EXERCISE DIRECTIONS |
Look through the records below and copy each line that includes the word "learned".

SUPPLIED RECORDS |
Estimates, from a fitted model

# ML-estimated band gap energy [electron volts]; ML-estimated room-temperature thermal conductivity [W/(m K)]; ML-estimated highest zone-centre phonon frequency [cm^-1]
Na0.19K0.81AsSe2 = 1.92 0.78 280
Co0.1Al0.9NiO2 = 3.03 7.2 730
P2 Rb1 Se6 Yb1 = 1.40 0.87 440
Mn0.9Rh0.1O = 3.12 3.93 460
Ag1 Ge1 S4 Y1 = 2.61 1.00 410
Ga0.07In1.93Se3 = 1.79 1.13 250
Sr3F3BiSe0.09S2.91 = 1.74 1.15 380
C2 N2 O2 Zn1 = 4.98 2.73 2100
As7 Ba4 Ge2 Ho3 = 0.67 1.11 240
HSb(SO4)2 = 4.82 1.57 1900
Cu1 N1 S2 = 2.05 2.79 1100
SrAg(BS2)3 = 2.85 1.34 910
Sr0.98Ba0.02BiO2I = 3.17 1.09 540
Ce6 O6 Se7 Ti2 = 0.62 1.30 480
Ni3B1.3Lu0.7O6 = 3.51 3.88 1200
Bi3 N1 O9 W1 = 2.82 0.91 1200
Bi1 Pr1 S8 V2 = 1.01 0.92 460
Pb0.99Hg0.01S = 0.42 2.07 66
K3Ta2AsTe11 = 0.86 0.62 250
Cd0.44Hg0.56S = 1.60 1.53 320
Zn0.7Hg0.3Se = 1.34 1.47 230
Li0.2Cd0.8Ge1.73Ga0.27N3 = 2.73 9.8 840
As6 Gd3 La1 Mg3 = 0.69 1.67 270
Ca1 O8 W3 Zn1 = 1.48 3.51 830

# Approximate values from a learned model for known or invented materials

According to ML-DD-RSH-CAM, N at the Se position (N_Se) in GeIrSe (space group P21) (remark: further charges may be stable) has a trap level E_t − E_v (0/-1) of 0.34 eV.
At the ML-DFT (r2SCAN) level, Sr2AgGe2 (space group Amm2) shows a plasma frequency ω_p of 2.97 eV.
According to ML-r2SCAN+rVV10, tetragonal MoSi2(101)/kesterite Cu2ZnSnS4(001), fit 2 (remark: this method failed a lab check) has an ideal work of separation (W_sep) of 1.62 J/m².
According to ML-DFT (PBEsol), Ta4WC4 (space group I4/m) has an electron-phonon resistivity at 300 K of 25.3 μΩ-cm.
According to ML-r2SCAN+rVV10 with HSE06 band edges, monolayer PtSe2 on CuZn(110) (remark: this method failed a lab check) has an n-type barrier height of 0.89 eV.
At the ML-r2SCAN+rVV10 level, a neutral As vacancy (V_As) in ZnGa2As2 (space group R3m) (at the As-rich extreme) shows an energy of formation of 2.72 eV.
According to ML-r2SCAN+rVV10, a neutral Sc vacancy (V_Sc) in BaScBS4 (space group P21/m) (at the Sc-rich extreme) has an energy of formation of 7.43 eV.
At the ML-DFT (r2SCAN) level, a-Co4Si17Zr79 (remark: a learned potential made the glass; the modulus is about 15% above a fully relaxed glass's) shows a modulus of elasticity of 92 GPa.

EXERCISE SOLUTION |
# Approximate values from a learned model for known or invented materials
At the ML-DFT (r2SCAN) level, a-Co4Si17Zr79 (remark: a learned potential made the glass; the modulus is about 15% above a fully relaxed glass's) shows a modulus of elasticity of 92 GPa.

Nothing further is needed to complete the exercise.